:: Aim of the task ::
Filter the entries for the word "structures". Copy each line that has it.
(Records for this task begins)
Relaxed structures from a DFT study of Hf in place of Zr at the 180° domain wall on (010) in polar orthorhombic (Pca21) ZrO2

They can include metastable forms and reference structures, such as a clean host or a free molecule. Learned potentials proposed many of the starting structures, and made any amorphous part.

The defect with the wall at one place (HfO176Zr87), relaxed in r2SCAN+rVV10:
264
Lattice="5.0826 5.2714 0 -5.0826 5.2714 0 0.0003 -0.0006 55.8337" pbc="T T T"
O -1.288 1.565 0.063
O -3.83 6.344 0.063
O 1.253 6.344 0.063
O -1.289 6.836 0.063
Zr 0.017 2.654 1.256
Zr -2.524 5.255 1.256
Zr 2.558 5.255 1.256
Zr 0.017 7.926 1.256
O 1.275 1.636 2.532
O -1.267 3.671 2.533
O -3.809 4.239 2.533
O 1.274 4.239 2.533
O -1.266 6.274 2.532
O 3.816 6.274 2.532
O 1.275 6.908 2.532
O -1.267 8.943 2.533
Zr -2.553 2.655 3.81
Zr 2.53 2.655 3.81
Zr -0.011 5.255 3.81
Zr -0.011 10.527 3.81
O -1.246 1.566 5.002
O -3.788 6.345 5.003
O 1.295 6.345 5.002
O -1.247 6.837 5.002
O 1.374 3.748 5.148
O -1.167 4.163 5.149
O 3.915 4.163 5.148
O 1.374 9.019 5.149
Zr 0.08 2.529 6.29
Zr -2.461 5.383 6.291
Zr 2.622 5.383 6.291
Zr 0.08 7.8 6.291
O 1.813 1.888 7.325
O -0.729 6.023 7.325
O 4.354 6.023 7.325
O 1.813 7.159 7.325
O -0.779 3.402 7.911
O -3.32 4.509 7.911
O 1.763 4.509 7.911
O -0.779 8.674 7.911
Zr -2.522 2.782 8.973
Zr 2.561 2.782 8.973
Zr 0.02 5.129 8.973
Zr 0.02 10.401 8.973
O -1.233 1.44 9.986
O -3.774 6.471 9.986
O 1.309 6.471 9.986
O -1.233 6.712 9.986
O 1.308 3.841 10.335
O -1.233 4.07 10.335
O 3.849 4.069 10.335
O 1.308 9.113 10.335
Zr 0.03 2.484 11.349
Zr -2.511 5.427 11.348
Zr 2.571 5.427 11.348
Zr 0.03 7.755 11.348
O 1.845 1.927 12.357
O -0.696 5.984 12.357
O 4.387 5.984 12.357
(Records for this task ends)
(Records for this task begins)
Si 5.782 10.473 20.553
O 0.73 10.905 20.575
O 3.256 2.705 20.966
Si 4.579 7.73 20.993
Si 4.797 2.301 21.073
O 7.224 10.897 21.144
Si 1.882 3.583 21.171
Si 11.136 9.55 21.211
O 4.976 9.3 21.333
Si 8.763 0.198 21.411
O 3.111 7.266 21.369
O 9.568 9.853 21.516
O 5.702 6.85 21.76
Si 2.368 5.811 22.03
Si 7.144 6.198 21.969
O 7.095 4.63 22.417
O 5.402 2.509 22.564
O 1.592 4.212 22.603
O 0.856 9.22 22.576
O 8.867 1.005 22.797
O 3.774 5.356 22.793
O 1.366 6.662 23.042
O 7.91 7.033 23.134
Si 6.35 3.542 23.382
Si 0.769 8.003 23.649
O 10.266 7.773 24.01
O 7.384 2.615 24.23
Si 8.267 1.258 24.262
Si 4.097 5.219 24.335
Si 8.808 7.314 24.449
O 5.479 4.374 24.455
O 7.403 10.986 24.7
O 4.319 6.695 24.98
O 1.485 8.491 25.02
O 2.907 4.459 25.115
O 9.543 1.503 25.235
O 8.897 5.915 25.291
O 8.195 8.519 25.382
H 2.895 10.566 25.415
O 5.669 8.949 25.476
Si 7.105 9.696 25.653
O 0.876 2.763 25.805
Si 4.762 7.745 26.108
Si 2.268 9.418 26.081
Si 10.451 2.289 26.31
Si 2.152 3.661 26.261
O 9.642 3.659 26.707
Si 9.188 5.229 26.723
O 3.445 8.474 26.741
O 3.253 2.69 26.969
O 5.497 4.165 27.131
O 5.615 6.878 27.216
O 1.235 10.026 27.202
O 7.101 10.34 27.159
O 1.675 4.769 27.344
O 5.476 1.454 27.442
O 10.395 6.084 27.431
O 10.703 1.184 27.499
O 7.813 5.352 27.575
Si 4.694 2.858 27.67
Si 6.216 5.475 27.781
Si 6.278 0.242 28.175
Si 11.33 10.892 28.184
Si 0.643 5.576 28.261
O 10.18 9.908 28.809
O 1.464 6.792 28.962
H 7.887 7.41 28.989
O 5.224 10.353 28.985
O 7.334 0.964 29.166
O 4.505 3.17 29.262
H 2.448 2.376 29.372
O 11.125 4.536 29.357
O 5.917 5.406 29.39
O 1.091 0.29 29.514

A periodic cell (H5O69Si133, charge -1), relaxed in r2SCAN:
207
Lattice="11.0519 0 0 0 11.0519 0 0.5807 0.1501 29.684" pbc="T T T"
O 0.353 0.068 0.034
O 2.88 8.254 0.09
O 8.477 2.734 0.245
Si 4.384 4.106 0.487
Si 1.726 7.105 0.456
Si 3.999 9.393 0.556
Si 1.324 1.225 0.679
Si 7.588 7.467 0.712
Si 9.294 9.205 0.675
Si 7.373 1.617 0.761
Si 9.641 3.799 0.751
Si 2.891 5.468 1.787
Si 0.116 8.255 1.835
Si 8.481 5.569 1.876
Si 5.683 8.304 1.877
(Records for this task ends)
:: Response ::
Relaxed structures from a DFT study of Hf in place of Zr at the 180° domain wall on (010) in polar orthorhombic (Pca21) ZrO2
They can include metastable forms and reference structures, such as a clean host or a free molecule. Learned potentials proposed many of the starting structures, and made any amorphous part.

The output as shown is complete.